(TASK INSTRUCTIONS)
Would you go through the records below and copy each line with the string "Drude"?

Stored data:

Simulation summary

Task: estimate the r2SCAN result for ZrRuAg2 (P4/mmm, No. 123).
Answer: density of states within about 0.2 eV of the Fermi energy 0.143 states/eV per atom, Drude plasma energy ħω_p averaged over directions 2.514 eV, unscreened plasma energy in the basal plane 2.397 eV, intraband plasma energy for polarisation parallel to the c axis 2.733 eV, ρ × λ (directional average) 47.04 10⁻¹⁶ Ω m² and ab-plane ρ × λ 55.08 10⁻¹⁶ Ω m²

Q: What does PBEsol give for Nb5VMo2 (C2, No. 5) (-1.5% strain applied along the [100] axis)?
A: The density of states within about 0.2 eV of the Fermi energy is 1.005 states/eV per atom, the E_strained − E_unstrained is 1.031 meV/atom and the uniaxial stress (tension positive) is -1.614 GPa.

Q: What does r2SCAN+SOC give for L12 Pt3Al (-1.6% equibiaxial strain in (110))?
A: The density of states within about 0.2 eV of the Fermi energy is 0.593 states/eV per atom, the ⟨vF⟩ is 3.739 10⁵ m/s, the E_strained − E_unstrained is 9.942 meV/atom and the average in-plane stress (tensile positive) is -6.798 GPa.

Q: What does r2SCAN give for SrLaAgCu (F-43m) (on the lattice of CaLaAgCu)?
A: The density of states within about 0.2 eV of the Fermi energy is 0.697 states/eV per atom, the ⟨vF⟩ is 4.455 10⁵ m/s, the Drude plasma energy ħω_p averaged over directions is 4.411 eV and the ρ × λ (directional average) is 13.54 10⁻¹⁶ Ω m².

Task: estimate the r2SCAN+SOC result for ordered Si0.5Ge0.125Sn0.375 (R3m, No. 160) (+1% equibiaxial strain in (0001)).
Answer: density of states within about 0.2 eV of the Fermi energy 0.142 states/eV per atom

Q: What does LDA give for VWS4 (Amm2, No. 38) (lattice parameters set to NbWS4 values)?
A: The density of states within about 0.2 eV of the Fermi energy is 0.425 states/eV per atom, the spin polarization near the Fermi level is -33.57 % and the largest on-site spin moment is 0.519 μ_B.

Task: estimate the mBEEF result for AlIn2Se2S2 (C2/m, No. 12).
Answer: density of states within about 0.2 eV of the Fermi energy 0.235 states/eV per atom

Q: What does LDA give for CoAsS (Pmn2_1, No. 31) (shear strain of +3.6% between the [010] and [001] directions)?
A: The density of states within about 0.2 eV of the Fermi energy is 0.106 states/eV per atom, the E_strained − E_unstrained is 8.231 meV/atom and the shear stress σs is 5.218 GPa.

Task: estimate the SCAN result for HfTiWSi6 (P2, No. 3).
Answer: density of states within about 0.2 eV of the Fermi energy 0.239 states/eV per atom

Q: What does TM give for TiMoPtNi (Pmmm, No. 47) (lattice parameters set to VMoPtNi values)?
A: The density of states within about 0.2 eV of the Fermi energy is 0.713 states/eV per atom, the ⟨vF⟩ is 4.027 10⁵ m/s and the largest on-site spin moment is 0.002 μ_B.

Task: estimate the r2SCAN+SOC result for MnSeF (P3m1, No. 156).
Answer: density of states within about 0.2 eV of the Fermi energy 0.325 states/eV per atom, largest on-site spin moment 4.132 μ_B and largest single-atom μ_orb (magnitude) 0.012 μ_B

Q: What does HSE06 give for MgIrPtZn (F-43m, No. 216)?
A: The density of states within about 0.2 eV of the Fermi energy is 0.222 states/eV per atom and the ⟨vF⟩ is 11.21 10⁵ m/s.

Q: What does r2SCAN+D3(BJ) give for Ca3ZnAl3Cd2 (P-62m, No. 189)?
A: The density of states within about 0.2 eV of the Fermi energy is 0.370 states/eV per atom.

Task: estimate the GFN1-xTB (tight binding) result for Si5C (I-4m2, No. 119) (+2.25% equibiaxial strain in (001)).
Answer: density of states within about 0.2 eV of the Fermi energy 0.046 states/eV per atom, E_strained − E_unstrained 9.456 meV/atom and average in-plane stress (tensile positive) 3.778 GPa

Task: estimate the HSE06 result for LuPd (Cmcm, No. 63) (lattice parameters set to YPd values).
Answer: density of states within about 0.2 eV of the Fermi energy 0.521 states/eV per atom and ⟨vF⟩ 6.164 10⁵ m/s

Task: estimate the SCAN result for ZrAuZnSn (Pmmm, No. 47).
Answer: density of states within about 0.2 eV of the Fermi energy 0.345 states/eV per atom and ⟨vF⟩ 6.613 10⁵ m/s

(RESPONSE FOR THIS EXERCISE)
Answer: density of states within about 0.2 eV of the Fermi energy 0.143 states/eV per atom, Drude plasma energy ħω_p averaged over directions 2.514 eV, unscreened plasma energy in the basal plane 2.397 eV, intraband plasma energy for polarisation parallel to the c axis 2.733 eV, ρ × λ (directional average) 47.04 10⁻¹⁶ Ω m² and ab-plane ρ × λ 55.08 10⁻¹⁶ Ω m²
A: The density of states within about 0.2 eV of the Fermi energy is 0.697 states/eV per atom, the ⟨vF⟩ is 4.455 10⁵ m/s, the Drude plasma energy ħω_p averaged over directions is 4.411 eV and the ρ × λ (directional average) is 13.54 10⁻¹⁶ Ω m².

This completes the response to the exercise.